→ Work request
Exactly as written, transcribe each record below.
= Beginning of Section =
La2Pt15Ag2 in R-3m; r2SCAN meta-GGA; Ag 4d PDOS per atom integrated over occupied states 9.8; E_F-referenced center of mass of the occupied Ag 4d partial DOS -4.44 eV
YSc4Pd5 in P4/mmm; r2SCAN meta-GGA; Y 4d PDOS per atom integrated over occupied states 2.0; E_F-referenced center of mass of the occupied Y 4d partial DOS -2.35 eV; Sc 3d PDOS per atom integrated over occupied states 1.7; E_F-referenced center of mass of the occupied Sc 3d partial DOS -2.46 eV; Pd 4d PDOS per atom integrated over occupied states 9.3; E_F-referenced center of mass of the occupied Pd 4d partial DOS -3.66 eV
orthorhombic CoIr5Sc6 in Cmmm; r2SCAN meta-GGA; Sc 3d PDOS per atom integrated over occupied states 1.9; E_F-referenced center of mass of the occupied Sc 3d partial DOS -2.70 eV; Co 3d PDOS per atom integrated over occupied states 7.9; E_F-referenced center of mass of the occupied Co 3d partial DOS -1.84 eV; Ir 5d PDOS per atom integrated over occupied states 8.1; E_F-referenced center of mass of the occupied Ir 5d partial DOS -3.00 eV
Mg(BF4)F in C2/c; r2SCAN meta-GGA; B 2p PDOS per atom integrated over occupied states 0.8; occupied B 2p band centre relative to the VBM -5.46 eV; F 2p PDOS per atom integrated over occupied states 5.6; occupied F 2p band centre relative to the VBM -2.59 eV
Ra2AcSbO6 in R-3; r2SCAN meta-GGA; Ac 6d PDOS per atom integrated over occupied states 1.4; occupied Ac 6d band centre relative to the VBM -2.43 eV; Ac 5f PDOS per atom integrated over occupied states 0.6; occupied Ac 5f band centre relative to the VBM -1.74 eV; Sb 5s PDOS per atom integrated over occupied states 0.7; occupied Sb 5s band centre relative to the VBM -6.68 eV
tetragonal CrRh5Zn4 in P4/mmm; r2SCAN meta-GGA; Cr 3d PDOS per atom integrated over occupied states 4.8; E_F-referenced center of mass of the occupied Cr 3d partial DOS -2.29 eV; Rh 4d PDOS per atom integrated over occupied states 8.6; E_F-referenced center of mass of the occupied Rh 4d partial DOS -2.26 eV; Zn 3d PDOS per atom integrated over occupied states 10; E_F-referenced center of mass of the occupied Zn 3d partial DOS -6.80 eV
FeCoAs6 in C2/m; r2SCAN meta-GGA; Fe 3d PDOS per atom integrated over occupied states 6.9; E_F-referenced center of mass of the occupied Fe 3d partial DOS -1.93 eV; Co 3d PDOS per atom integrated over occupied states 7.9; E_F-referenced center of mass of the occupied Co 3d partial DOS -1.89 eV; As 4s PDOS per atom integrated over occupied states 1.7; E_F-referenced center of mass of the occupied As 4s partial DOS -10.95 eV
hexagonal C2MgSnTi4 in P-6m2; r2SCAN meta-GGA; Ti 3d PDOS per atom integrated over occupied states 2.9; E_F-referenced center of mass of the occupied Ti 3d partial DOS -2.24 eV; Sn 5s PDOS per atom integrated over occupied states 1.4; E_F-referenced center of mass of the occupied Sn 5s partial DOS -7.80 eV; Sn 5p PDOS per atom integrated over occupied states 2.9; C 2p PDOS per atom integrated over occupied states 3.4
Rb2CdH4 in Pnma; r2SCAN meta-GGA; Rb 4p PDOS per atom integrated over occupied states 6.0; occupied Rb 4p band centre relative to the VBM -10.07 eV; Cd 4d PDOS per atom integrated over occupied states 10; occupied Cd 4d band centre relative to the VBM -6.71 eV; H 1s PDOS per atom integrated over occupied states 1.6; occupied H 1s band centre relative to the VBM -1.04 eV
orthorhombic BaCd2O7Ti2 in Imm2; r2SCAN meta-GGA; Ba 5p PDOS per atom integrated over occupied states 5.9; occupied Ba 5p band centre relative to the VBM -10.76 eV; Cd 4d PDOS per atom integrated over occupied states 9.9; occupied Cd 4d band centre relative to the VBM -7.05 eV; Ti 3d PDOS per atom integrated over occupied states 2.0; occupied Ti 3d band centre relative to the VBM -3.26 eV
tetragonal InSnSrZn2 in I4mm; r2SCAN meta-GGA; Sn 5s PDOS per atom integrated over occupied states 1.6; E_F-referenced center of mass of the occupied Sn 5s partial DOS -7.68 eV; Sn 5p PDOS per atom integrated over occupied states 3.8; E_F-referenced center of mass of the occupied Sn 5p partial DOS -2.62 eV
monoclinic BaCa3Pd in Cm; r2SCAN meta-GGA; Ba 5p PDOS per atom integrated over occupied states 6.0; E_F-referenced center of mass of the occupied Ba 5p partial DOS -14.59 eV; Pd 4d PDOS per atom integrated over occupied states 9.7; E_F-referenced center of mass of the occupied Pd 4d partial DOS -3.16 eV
= End of Section =
→ Your response
La2Pt15Ag2 in R-3m; r2SCAN meta-GGA; Ag 4d PDOS per atom integrated over occupied states 9.8; E_F-referenced center of mass of the occupied Ag 4d partial DOS -4.44 eV
YSc4Pd5 in P4/mmm; r2SCAN meta-GGA; Y 4d PDOS per atom integrated over occupied states 2.0; E_F-referenced center of mass of the occupied Y 4d partial DOS -2.35 eV; Sc 3d PDOS per atom integrated over occupied states 1.7; E_F-referenced center of mass of the occupied Sc 3d partial DOS -2.46 eV; Pd 4d PDOS per atom integrated over occupied states 9.3; E_F-referenced center of mass of the occupied Pd 4d partial DOS -3.66 eV
orthorhombic CoIr5Sc6 in Cmmm; r2SCAN meta-GGA; Sc 3d PDOS per atom integrated over occupied states 1.9; E_F-referenced center of mass of the occupied Sc 3d partial DOS -2.70 eV; Co 3d PDOS per atom integrated over occupied states 7.9; E_F-referenced center of mass of the occupied Co 3d partial DOS -1.84 eV; Ir 5d PDOS per atom integrated over occupied states 8.1; E_F-referenced center of mass of the occupied Ir 5d partial DOS -3.00 eV
Mg(BF4)F in C2/c; r2SCAN meta-GGA; B 2p PDOS per atom integrated over occupied states 0.8; occupied B 2p band centre relative to the VBM -5.46 eV; F 2p PDOS per atom integrated over occupied states 5.6; occupied F 2p band centre relative to the VBM -2.59 eV
Ra2AcSbO6 in R-3; r2SCAN meta-GGA; Ac 6d PDOS per atom integrated over occupied states 1.4; occupied Ac 6d band centre relative to the VBM -2.43 eV; Ac 5f PDOS per atom integrated over occupied states 0.6; occupied Ac 5f band centre relative to the VBM -1.74 eV; Sb 5s PDOS per atom integrated over occupied states 0.7; occupied Sb 5s band centre relative to the VBM -6.68 eV
tetragonal CrRh5Zn4 in P4/mmm; r2SCAN meta-GGA; Cr 3d PDOS per atom integrated over occupied states 4.8; E_F-referenced center of mass of the occupied Cr 3d partial DOS -2.29 eV; Rh 4d PDOS per atom integrated over occupied states 8.6; E_F-referenced center of mass of the occupied Rh 4d partial DOS -2.26 eV; Zn 3d PDOS per atom integrated over occupied states 10; E_F-referenced center of mass of the occupied Zn 3d partial DOS -6.80 eV
FeCoAs6 in C2/m; r2SCAN meta-GGA; Fe 3d PDOS per atom integrated over occupied states 6.9; E_F-referenced center of mass of the occupied Fe 3d partial DOS -1.93 eV; Co 3d PDOS per atom integrated over occupied states 7.9; E_F-referenced center of mass of the occupied Co 3d partial DOS -1.89 eV; As 4s PDOS per atom integrated over occupied states 1.7; E_F-referenced center of mass of the occupied As 4s partial DOS -10.95 eV
hexagonal C2MgSnTi4 in P-6m2; r2SCAN meta-GGA; Ti 3d PDOS per atom integrated over occupied states 2.9; E_F-referenced center of mass of the occupied Ti 3d partial DOS -2.24 eV; Sn 5s PDOS per atom integrated over occupied states 1.4; E_F-referenced center of mass of the occupied Sn 5s partial DOS -7.80 eV; Sn 5p PDOS per atom integrated over occupied states 2.9; C 2p PDOS per atom integrated over occupied states 3.4
Rb2CdH4 in Pnma; r2SCAN meta-GGA; Rb 4p PDOS per atom integrated over occupied states 6.0; occupied Rb 4p band centre relative to the VBM -10.07 eV; Cd 4d PDOS per atom integrated over occupied states 10; occupied Cd 4d band centre relative to the VBM -6.71 eV; H 1s PDOS per atom integrated over occupied states 1.6; occupied H 1s band centre relative to the VBM -1.04 eV
orthorhombic BaCd2O7Ti2 in Imm2; r2SCAN meta-GGA; Ba 5p PDOS per atom integrated over occupied states 5.9; occupied Ba 5p band centre relative to the VBM -10.76 eV; Cd 4d PDOS per atom integrated over occupied states 9.9; occupied Cd 4d band centre relative to the VBM -7.05 eV; Ti 3d PDOS per atom integrated over occupied states 2.0; occupied Ti 3d band centre relative to the VBM -3.26 eV
tetragonal InSnSrZn2 in I4mm; r2SCAN meta-GGA; Sn 5s PDOS per atom integrated over occupied states 1.6; E_F-referenced center of mass of the occupied Sn 5s partial DOS -7.68 eV; Sn 5p PDOS per atom integrated over occupied states 3.8; E_F-referenced center of mass of the occupied Sn 5p partial DOS -2.62 eV
monoclinic BaCa3Pd in Cm; r2SCAN meta-GGA; Ba 5p PDOS per atom integrated over occupied states 6.0; E_F-referenced center of mass of the occupied Ba 5p partial DOS -14.59 eV; Pd 4d PDOS per atom integrated over occupied states 9.7; E_F-referenced center of mass of the occupied Pd 4d partial DOS -3.16 eV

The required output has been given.